● **WORK ORDER**: In the data that follows, find the line with "0.899 states/eV per atom"; transcribe it, every later line up to the one with "C12 54.89 GPa", and that line as well, exactly and with no others.
---------- ENTRIES PROVIDED
Computed values

Crystal	Space group	Case	Theory	Remark	Result
BiZr2O2(101) slab	I4/mmm	10.6 Å film	rMS-RPBEl	-	electronic DOS in a window of about ±0.2 eV centered on the Fermi energy 0.363 states/eV per atom
Al5Cu2Ni2Co	P4mm	-	DFT (LDA)	-	electronic DOS in a window of about ±0.2 eV centered on the Fermi energy 0.386 states/eV per atom; largest local spin magnetic moment μ_spin 0.337 Bohr magnetons
Mn2La2CGe2(010) slab	C2/m	10.2 Å film	DFT (PBEsol)	doubtful	electronic DOS in a window of about ±0.2 eV centered on the Fermi energy 0.742 states/eV per atom; spin polarization P close to the Fermi level -4.03 %; largest local spin magnetic moment μ_spin 2.216 Bohr magnetons
IrGe4	Ccce	-	hybrid DFT (HSE06)	-	electronic DOS in a window of about ±0.2 eV centered on the Fermi energy 0.262 states/eV per atom
Ta4Mo	-	(100) film, about 11 Å thick ({210} on the underlying cubic axes), with Ni for the outermost Ta	DFT (PBEsol)	-	electronic DOS in a window of about ±0.2 eV centered on the Fermi energy 1.044 states/eV per atom
NiTiMg(100) slab	P4/nmm	6.0 Å film	DFT (r2SCAN)	-	electronic DOS in a window of about ±0.2 eV centered on the Fermi energy 0.654 states/eV per atom
InTi4SiC2	P-6m2	-	DFT (r2SCAN)	-	electronic DOS in a window of about ±0.2 eV centered on the Fermi energy 0.375 states/eV per atom
CuAuSi(110) slab	F-43m	4.0 Å film	DFT (r2SCAN)	doubtful	electronic DOS in a window of about ±0.2 eV centered on the Fermi energy 0.430 states/eV per atom
Ni2SrSb2(100) slab	P4/nmm	4.5 Å film	DFT (PBEsol)	-	electronic DOS in a window of about ±0.2 eV centered on the Fermi energy 0.778 states/eV per atom
Sn2Ir2Mg	-	film with its surfaces parallel to the (10-10) planes, about 12 Å thick (on the ordered crystal's own axes)	DFT (r2SCAN)	-	electronic DOS in a window of about ±0.2 eV centered on the Fermi energy 0.441 states/eV per atom
SnRu6Hf5(001) slab	Immm	20.4 Å film	optB88-vdW	-	electronic DOS in a window of about ±0.2 eV centered on the Fermi energy 0.390 states/eV per atom
Sn2Mg2Ca2Ba(10-11) slab	R-3m	8.7 Å film	DFT (r2SCAN)	-	electronic DOS in a window of about ±0.2 eV centered on the Fermi energy 0.627 states/eV per atom
GaCu2Mn	Fm-3m	-	DFT (PBEsol)	-	electronic DOS in a window of about ±0.2 eV centered on the Fermi energy 0.327 states/eV per atom; mean carrier speed at the Fermi energy 7.481 10⁵ m/s; spin polarization P close to the Fermi level 1.73 %; largest local spin magnetic moment μ_spin 3.324 Bohr magnetons; GH 35.59 GPa; Young's modulus E in the Hill approximation 98.64 GPa
SnTiNb2S8	Cm	sheet, 2 layers	DFT (LDA)	-	electronic DOS in a window of about ±0.2 eV centered on the Fermi energy 0.421 states/eV per atom
Ir3Ti2Ca(110) slab	P4/mmm	8.6 Å film	r²SCAN+SOC	-	electronic DOS in a window of about ±0.2 eV centered on the Fermi energy 0.775 states/eV per atom
NbTaVC3(110) slab	I4mm	8.7 Å film	DFT (r2SCAN)	-	electronic DOS in a window of about ±0.2 eV centered on the Fermi energy 0.460 states/eV per atom
Al2Mo3W3(10-10) slab	R32	6.0 Å film	DFT (r2SCAN)	-	electronic DOS in a window of about ±0.2 eV centered on the Fermi energy 0.879 states/eV per atom
Ru4MnV5(101) slab	P4/mmm	11.5 Å film	WC	-	electronic DOS in a window of about ±0.2 eV centered on the Fermi energy 0.899 states/eV per atom
VBa2S4	I4/mmm	-	DFT (PBEsol)	-	electronic DOS in a window of about ±0.2 eV centered on the Fermi energy 0.409 states/eV per atom; spin polarization P close to the Fermi level 80.97 %; GH 32.10 GPa; Young's modulus E in the Hill approximation 82.91 GPa; elastic stiffness constant C11 118.0 GPa; elastic stiffness constant C12 54.89 GPa
Al4RhIr	-	film with its surfaces parallel to the (010) planes, about 7 Å thick (on the ordered crystal's own axes), with Pt for the outermost Al	DFT (r2SCAN)	-	electronic DOS in a window of about ±0.2 eV centered on the Fermi energy 0.740 states/eV per atom
Ti2Sn	Cmcm	(001) surface, 8.9 Å film	DFT (PBEsol)	-	electronic DOS in a window of about ±0.2 eV centered on the Fermi energy 1.518 states/eV per atom
SnSi4C(100) slab	Imm2	7.1 Å film	DFT (PBEsol)	-	electronic DOS in a window of about ±0.2 eV centered on the Fermi energy 0.294 states/eV per atom
In3Ni7	C2/m	-	BLYP	doubtful: the average over energy may be far from the value at the Fermi level itself, and can even change the other way	electronic DOS in a window of about ±0.2 eV centered on the Fermi energy 0.714 states/eV per atom
Y4LaSe5(11-20) slab	R-3m	8.1 Å film	HSEsol	-	electronic DOS in a window of about ±0.2 eV centered on the Fermi energy 0.444 states/eV per atom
--------------------
● **OUTPUT OF THE EXERCISE**:
Ru4MnV5(101) slab	P4/mmm	11.5 Å film	WC	-	electronic DOS in a window of about ±0.2 eV centered on the Fermi energy 0.899 states/eV per atom
VBa2S4	I4/mmm	-	DFT (PBEsol)	-	electronic DOS in a window of about ±0.2 eV centered on the Fermi energy 0.409 states/eV per atom; spin polarization P close to the Fermi level 80.97 %; GH 32.10 GPa; Young's modulus E in the Hill approximation 82.91 GPa; elastic stiffness constant C11 118.0 GPa; elastic stiffness constant C12 54.89 GPa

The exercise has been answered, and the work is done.